_EXERCISE DETAILS_. For this exercise, restate word for word only the lines from the first line of the data to the line containing "Pb3GeSi6 & No.".

_EXERCISE INPUTS_.
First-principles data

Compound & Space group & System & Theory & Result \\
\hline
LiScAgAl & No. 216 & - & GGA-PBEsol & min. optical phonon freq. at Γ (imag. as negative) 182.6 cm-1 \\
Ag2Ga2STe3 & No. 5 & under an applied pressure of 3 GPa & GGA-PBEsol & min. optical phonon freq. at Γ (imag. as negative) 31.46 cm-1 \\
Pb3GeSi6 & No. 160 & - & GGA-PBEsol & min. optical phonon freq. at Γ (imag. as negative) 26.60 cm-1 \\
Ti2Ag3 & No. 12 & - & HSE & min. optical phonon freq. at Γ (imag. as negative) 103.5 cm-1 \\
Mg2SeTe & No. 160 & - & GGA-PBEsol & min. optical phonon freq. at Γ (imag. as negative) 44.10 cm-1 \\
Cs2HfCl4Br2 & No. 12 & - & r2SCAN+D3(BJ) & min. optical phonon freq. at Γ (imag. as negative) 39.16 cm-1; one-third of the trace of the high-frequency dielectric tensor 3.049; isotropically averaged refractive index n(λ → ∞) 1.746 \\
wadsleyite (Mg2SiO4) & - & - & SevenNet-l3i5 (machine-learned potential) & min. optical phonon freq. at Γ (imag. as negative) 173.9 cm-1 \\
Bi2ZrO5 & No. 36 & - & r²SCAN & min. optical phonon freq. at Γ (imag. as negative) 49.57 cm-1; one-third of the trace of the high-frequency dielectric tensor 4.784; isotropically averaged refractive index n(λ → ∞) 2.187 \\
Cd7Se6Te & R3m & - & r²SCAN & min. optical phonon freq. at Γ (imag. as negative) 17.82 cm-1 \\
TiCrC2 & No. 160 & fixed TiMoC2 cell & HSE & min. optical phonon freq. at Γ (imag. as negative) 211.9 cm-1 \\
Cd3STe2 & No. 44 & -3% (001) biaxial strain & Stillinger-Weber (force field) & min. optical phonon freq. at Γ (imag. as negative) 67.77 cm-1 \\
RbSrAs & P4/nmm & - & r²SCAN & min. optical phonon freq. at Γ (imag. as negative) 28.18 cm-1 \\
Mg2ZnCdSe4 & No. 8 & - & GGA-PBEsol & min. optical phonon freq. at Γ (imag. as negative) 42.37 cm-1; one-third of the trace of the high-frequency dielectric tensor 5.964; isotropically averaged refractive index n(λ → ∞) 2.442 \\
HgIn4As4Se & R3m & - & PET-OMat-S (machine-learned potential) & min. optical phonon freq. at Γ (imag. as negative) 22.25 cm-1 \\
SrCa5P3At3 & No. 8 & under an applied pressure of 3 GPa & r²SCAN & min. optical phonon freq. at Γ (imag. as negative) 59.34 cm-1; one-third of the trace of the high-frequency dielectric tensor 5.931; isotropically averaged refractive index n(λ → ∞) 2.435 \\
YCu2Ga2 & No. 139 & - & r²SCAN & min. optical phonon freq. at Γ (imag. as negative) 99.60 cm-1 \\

_REPLY_.
First-principles data

Compound & Space group & System & Theory & Result \\
\hline
LiScAgAl & No. 216 & - & GGA-PBEsol & min. optical phonon freq. at Γ (imag. as negative) 182.6 cm-1 \\
Ag2Ga2STe3 & No. 5 & under an applied pressure of 3 GPa & GGA-PBEsol & min. optical phonon freq. at Γ (imag. as negative) 31.46 cm-1 \\
Pb3GeSi6 & No. 160 & - & GGA-PBEsol & min. optical phonon freq. at Γ (imag. as negative) 26.60 cm-1 \\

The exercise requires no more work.